**TO DO**
The answer must be every line of the records below that contains the word "surface", copied out.

━━ INPUT DATA ━━

DFT results

trigonal tellurium in P3121, trigonal / PBEsol / min. optical phonon freq. at Γ (imag. as negative): 80.28 1/cm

{"formula": "paratellurite (TeO2)", "case": "(001) face, 9.3 Å thick", "xc": "DFT-r2SCAN", "VBM depth below vacuum [eV]": 5.4}
{"formula": "cubic perovskite CsCdBr3", "xc": "DFT (LDA)", "CBM effective mass [m_0]": 0.13}
{"formula": "orthorhombic PbBr2", "sg": "Pnma", "case": "two-dimensional crystal, 1-layer-thick film", "xc": "DFT (LDA)", "CBM effective mass [m_0]": 0.30}
{"formula": "Ge2Si", "sg": "Pmn21", "case": "(100) surface, 5.9 Å film, hydrogen-capped", "xc": "rev-vdW-DF2", "VBM depth below vacuum [eV]": 4.8}
{"formula": "rhombohedral Sb2Se2Te", "sg": "R3m", "case": "two-dimensional crystal, 1-layer-thick film", "xc": "PBE+D3(BJ)", "cleaving energy [J/m2]": 0.5}
{"formula": "Pd4Au3Ag2In3", "sg": "Imm2", "case": "(010) surface, 12.6 Å film", "xc": "DFT-r2SCAN", "electron work function [eV]": 4.4}
{"formula": "ferruccite (NaBF4)", "sg": "Cmcm", "case": "(001) surface, 10.3 Å film", "xc": "DFT-r2SCAN", "mean NN distance [Å]": 1.547, "film thickness measured between the outermost atomic centers [Å]": 9.011, "separation of the closest pair of atoms [Å]": 1.389}
{"formula": "MgCdAl4O8", "sg": "F-43m", "xc": "DFT-PBE", "a-axis length [Å]": 8.333}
Compound & Symmetry & Case & Functional & Remark & Result \\
\hline
ruthenium niobium oxide (RuNbO$_{4}$) & Cmmm & - & DFT (PBE) & - & ρ 6.225 g/cm³; average nearest-neighbor distance 2.015 Å; a 6.700 Å; lattice parameter b 6.740 Å; c-axis lattice parameter 3.047 Å; Ru-site bond length averaged over the 6 nearest neighbours 2.036 Å \\
Tl$_{2}$ClI & Amm2 & uniaxial strain ∥ [100]: -4.5% & MACE-MPA-0 (machine-learned potential) & - & mean atomic volume 39.1 A^3/atom \\
cubic ReO3 & Pm-3m & - & WC & doubtful & mean density of states in a window of roughly ±0.2 eV centred on E$_{F}$ 0.217 states/eV per atom \\
cubic PbCsBr$_{3}$ & - & - & GLLB-SC & - & calculated electronic band gap 2.68 eV \\
Mn2Fe2PtNi5 & P4mm & +0.5% uniaxial strain along [001] & DFT (PBE) & - & magnetization M 1.59 Bohr magnetons per atom \\
aluminum tin oxide (Al$_{2}$SnO$_{5}$) & Pnma & - & DFT (PBEsol) & - & formation enthalpy -2.43 eV atom⁻¹ \\
strontium zirconium ruthenium oxide (Sr$_{2}$ZrRuO$_{6}$) & I4/m & -1.6% (100) biaxial strain & DFT (PBEsol) & - & mean density of states in a window of roughly ±0.2 eV centred on E$_{F}$ 0.267 states/eV per atom; degree of spin polarisation around E$_{F}$ -93.68 %; maximum atom-resolved spin moment 1.400 Bohr magnetons \\
neodymium nickel gallium selenide (Nd$_{3}$NiGaSe$_{7}$) & P6$_{3}$ & - & DFT (PBE) & - & formation enthalpy -1.60 eV atom⁻¹ \\
MoNbSe$_{2}$Te$_{2}$ & - & isolated sheet, -3% equibiaxial in-plane strain & DFT (PBEsol) & doubtful & workfunction 4.96 eV \\
La-Pd-Ga compound LaPdGa$_{6}$ & P4/mmm & -3.6% (110) biaxial strain & DFT (PBE) & doubtful & E$_{strain}$ 17.02 meV per atom \\
strontium platinum antimonide (SrPtSb) & P-6m2 & -0.75% (0001) biaxial strain & DFT (PBEsol) & - & lowest zone-center optical phonon frequency (negative if imaginary) 71.73 1/cm \\
fluorite-type NiSi$_{2}$ & - & - & DFT (r2SCAN) & - & mean density of states in a window of roughly ±0.2 eV centred on E$_{F}$ 0.271 states/eV per atom; mean magnitude of the group velocity on the Fermi surface 6.751 10⁵ m/s \\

formula  symmetry  theory  permittivity at 633 nm (ε1)  permittivity at 633 nm (ε2)
vacancy-ordered double perovskite Rb2PdI6  -  r2SCAN+rVV10  -0.66  2.9
LiRhGa2  Fm-3m  r2SCAN meta-GGA  -3.3  5.5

Compound  Symmetry  System  Method  Remark  Result
monocalcium phosphate  P1̄  hole transport  HSE06 + spin-orbit coupling  The holes are so heavy that they may hop rather than move in bands, which the calculation assumes  maximum PF/τ at 300 K 8.8 ×10¹⁰ W/(m K² s); maximum PF/τ at 600 K 9.5 ×10¹⁰ W/(m K² s); maximum PF/τ at 900 K 8.9 ×10¹⁰ W/(m K² s)
pyrochlore Y₂Pt₂O₇  -  -  DFT-r2SCAN  -  E_coh (SOC) 5.75 eV per atom
SrAg2SiF8  P2/m  -  DFT-r2SCAN  -  maximum phonon wavenumber 820 cm-1; highest zone-centre LO frequency 820 cm-1
CdZn₃O₄ (cadmium zinc oxide)  Pmn2₁  -  DFT-r2SCAN  -  position of the strongest infrared absorption band 378 cm-1; intensity of the strongest infrared line 1327 km/mol; ΣI_IR 4212 km/mol; maximum polar LO phonon wavenumber 553 cm-1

Calculated properties

With DFT-PBEsol, we obtain for the (100) surface of HfTi$_{4}$C$_{5}$ (hafnium titanium carbide) (I4/m, #87) (10.3 Å film) an average DOS within approximately ±0.2 eV of the Fermi level of 0.185 states/eV per atom.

━━━

**RESPONSE BOX**
{"formula": "Ge2Si", "sg": "Pmn21", "case": "(100) surface, 5.9 Å film, hydrogen-capped", "xc": "rev-vdW-DF2", "VBM depth below vacuum [eV]": 4.8}
{"formula": "Pd4Au3Ag2In3", "sg": "Imm2", "case": "(010) surface, 12.6 Å film", "xc": "DFT-r2SCAN", "electron work function [eV]": 4.4}
{"formula": "ferruccite (NaBF4)", "sg": "Cmcm", "case": "(001) surface, 10.3 Å film", "xc": "DFT-r2SCAN", "mean NN distance [Å]": 1.547, "film thickness measured between the outermost atomic centers [Å]": 9.011, "separation of the closest pair of atoms [Å]": 1.389}
fluorite-type NiSi$_{2}$ & - & - & DFT (r2SCAN) & - & mean density of states in a window of roughly ±0.2 eV centred on E$_{F}$ 0.271 states/eV per atom; mean magnitude of the group velocity on the Fermi surface 6.751 10⁵ m/s \\
With DFT-PBEsol, we obtain for the (100) surface of HfTi$_{4}$C$_{5}$ (hafnium titanium carbide) (I4/m, #87) (10.3 Å film) an average DOS within approximately ±0.2 eV of the Fermi level of 0.185 states/eV per atom.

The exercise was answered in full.